= Required action =
Print the data below exactly, but only the lines from the one containing "reactant 0.27 eV" down to the one containing "is 0.83 eV.", inclusive.

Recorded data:
# # # # # # #

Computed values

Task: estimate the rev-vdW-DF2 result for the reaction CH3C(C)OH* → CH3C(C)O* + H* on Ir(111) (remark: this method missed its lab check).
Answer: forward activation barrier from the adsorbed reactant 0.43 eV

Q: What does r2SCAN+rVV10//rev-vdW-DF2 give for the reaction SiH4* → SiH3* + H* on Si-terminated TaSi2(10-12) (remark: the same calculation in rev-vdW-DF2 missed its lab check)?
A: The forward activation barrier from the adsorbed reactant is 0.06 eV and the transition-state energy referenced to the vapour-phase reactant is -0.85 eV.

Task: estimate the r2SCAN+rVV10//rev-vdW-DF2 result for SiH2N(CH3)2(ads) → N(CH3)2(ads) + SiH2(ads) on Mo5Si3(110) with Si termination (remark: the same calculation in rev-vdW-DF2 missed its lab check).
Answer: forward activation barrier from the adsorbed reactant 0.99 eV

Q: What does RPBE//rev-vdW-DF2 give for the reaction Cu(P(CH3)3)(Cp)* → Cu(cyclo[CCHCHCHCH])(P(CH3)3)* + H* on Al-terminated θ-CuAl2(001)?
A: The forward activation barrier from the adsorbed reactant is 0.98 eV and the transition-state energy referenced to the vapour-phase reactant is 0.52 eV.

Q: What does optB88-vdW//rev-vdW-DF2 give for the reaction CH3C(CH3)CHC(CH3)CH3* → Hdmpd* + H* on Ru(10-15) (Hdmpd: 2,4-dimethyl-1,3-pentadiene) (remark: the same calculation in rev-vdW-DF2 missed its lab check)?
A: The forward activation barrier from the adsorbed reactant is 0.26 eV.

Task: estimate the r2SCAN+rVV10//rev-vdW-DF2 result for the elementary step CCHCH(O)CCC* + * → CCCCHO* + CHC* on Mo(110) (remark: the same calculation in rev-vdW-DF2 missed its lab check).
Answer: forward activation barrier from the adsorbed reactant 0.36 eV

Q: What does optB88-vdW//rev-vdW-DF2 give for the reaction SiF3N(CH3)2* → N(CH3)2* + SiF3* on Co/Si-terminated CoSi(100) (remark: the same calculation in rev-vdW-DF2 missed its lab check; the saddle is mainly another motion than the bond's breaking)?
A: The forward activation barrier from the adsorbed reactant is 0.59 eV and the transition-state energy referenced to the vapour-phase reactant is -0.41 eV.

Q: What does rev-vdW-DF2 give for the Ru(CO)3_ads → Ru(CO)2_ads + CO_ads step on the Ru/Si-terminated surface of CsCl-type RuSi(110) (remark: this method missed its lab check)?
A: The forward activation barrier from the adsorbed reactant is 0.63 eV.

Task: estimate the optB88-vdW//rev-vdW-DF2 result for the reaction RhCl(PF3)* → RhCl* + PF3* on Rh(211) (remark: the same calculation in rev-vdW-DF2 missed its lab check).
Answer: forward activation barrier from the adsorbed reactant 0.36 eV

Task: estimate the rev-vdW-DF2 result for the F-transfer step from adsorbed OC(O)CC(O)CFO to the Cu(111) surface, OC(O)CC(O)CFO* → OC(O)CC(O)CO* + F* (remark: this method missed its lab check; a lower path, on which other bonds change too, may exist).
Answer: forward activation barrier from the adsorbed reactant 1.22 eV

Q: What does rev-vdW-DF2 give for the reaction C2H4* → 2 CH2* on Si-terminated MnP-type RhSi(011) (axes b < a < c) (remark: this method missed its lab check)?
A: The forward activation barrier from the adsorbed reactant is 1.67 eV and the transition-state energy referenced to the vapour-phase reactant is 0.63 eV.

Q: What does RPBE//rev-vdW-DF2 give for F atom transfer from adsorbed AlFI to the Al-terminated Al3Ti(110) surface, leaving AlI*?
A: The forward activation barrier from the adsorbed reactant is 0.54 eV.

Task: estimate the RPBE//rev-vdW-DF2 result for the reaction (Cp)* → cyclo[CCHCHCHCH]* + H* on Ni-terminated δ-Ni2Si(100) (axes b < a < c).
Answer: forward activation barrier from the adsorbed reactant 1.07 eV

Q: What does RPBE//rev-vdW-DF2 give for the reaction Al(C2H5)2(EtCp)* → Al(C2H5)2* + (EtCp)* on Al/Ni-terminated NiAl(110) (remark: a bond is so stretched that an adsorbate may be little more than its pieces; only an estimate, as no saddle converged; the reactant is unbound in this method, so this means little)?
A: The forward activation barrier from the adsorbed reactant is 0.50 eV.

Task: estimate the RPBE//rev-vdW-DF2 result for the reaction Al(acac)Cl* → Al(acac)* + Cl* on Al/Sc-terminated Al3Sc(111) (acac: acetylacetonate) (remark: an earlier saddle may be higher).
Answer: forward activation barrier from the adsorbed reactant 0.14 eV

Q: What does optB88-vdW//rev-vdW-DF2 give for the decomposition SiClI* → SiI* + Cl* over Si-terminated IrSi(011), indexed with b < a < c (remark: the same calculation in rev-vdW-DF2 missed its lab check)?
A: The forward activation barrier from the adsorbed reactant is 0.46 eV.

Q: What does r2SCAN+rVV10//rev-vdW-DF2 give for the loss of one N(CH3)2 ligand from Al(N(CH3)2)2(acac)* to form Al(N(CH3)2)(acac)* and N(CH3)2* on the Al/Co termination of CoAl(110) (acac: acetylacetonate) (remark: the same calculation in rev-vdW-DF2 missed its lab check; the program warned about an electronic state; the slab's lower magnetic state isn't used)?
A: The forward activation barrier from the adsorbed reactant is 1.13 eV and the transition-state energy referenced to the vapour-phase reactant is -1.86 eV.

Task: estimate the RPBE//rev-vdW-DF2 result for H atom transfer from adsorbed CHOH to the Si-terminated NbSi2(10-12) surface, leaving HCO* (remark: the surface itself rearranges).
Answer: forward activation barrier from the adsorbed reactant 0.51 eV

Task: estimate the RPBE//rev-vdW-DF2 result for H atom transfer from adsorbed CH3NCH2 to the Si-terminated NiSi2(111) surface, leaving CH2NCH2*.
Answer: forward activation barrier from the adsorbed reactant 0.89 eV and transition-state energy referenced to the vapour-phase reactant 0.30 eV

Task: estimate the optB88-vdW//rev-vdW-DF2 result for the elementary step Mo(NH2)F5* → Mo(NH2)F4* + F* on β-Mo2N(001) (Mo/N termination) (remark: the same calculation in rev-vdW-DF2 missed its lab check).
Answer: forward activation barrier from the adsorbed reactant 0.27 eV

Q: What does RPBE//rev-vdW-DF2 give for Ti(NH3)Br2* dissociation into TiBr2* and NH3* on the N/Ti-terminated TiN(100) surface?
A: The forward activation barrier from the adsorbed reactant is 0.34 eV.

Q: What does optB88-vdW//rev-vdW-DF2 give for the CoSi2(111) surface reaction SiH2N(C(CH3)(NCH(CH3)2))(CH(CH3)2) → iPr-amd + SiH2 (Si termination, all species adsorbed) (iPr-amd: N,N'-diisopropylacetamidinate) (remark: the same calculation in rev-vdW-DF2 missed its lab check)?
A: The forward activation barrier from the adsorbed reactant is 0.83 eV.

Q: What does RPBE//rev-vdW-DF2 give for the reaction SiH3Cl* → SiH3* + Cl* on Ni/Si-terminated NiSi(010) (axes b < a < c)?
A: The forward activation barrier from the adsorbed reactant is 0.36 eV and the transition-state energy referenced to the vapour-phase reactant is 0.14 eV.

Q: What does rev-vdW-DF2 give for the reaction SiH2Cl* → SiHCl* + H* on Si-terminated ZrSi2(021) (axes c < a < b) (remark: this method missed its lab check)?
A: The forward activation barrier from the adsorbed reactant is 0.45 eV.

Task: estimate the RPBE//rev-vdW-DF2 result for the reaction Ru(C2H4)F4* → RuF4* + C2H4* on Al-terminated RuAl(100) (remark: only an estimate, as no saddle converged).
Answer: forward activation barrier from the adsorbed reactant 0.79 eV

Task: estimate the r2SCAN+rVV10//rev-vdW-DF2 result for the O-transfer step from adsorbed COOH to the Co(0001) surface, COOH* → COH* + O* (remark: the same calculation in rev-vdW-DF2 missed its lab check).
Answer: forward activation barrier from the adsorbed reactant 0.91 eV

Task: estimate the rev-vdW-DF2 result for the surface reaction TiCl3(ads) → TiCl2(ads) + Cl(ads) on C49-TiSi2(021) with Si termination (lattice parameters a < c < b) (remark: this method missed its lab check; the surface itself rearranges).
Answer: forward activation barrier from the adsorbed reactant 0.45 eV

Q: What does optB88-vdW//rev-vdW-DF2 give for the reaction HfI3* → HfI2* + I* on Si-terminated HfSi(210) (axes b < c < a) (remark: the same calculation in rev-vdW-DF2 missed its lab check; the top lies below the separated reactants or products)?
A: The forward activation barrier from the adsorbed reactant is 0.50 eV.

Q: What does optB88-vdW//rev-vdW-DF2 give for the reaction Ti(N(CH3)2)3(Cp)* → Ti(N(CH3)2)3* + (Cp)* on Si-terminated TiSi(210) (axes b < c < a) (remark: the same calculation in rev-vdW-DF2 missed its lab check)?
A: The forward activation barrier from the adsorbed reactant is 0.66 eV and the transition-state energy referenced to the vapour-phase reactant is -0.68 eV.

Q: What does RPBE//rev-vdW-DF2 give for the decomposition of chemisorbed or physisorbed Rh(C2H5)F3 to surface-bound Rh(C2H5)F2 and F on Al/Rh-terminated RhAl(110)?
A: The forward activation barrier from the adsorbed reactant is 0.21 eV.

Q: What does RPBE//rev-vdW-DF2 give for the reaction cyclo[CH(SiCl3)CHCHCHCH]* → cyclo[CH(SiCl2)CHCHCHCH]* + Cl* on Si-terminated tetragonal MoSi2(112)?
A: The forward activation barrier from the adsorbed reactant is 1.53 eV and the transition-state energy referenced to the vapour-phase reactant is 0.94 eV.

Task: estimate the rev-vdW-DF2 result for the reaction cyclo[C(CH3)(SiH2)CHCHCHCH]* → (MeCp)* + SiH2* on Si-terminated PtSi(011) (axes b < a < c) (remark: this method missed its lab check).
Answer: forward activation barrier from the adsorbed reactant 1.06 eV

# # # # # # #

= Task solution =
Answer: forward activation barrier from the adsorbed reactant 0.27 eV

Q: What does RPBE//rev-vdW-DF2 give for Ti(NH3)Br2* dissociation into TiBr2* and NH3* on the N/Ti-terminated TiN(100) surface?
A: The forward activation barrier from the adsorbed reactant is 0.34 eV.

Q: What does optB88-vdW//rev-vdW-DF2 give for the CoSi2(111) surface reaction SiH2N(C(CH3)(NCH(CH3)2))(CH(CH3)2) → iPr-amd + SiH2 (Si termination, all species adsorbed) (iPr-amd: N,N'-diisopropylacetamidinate) (remark: the same calculation in rev-vdW-DF2 missed its lab check)?
A: The forward activation barrier from the adsorbed reactant is 0.83 eV.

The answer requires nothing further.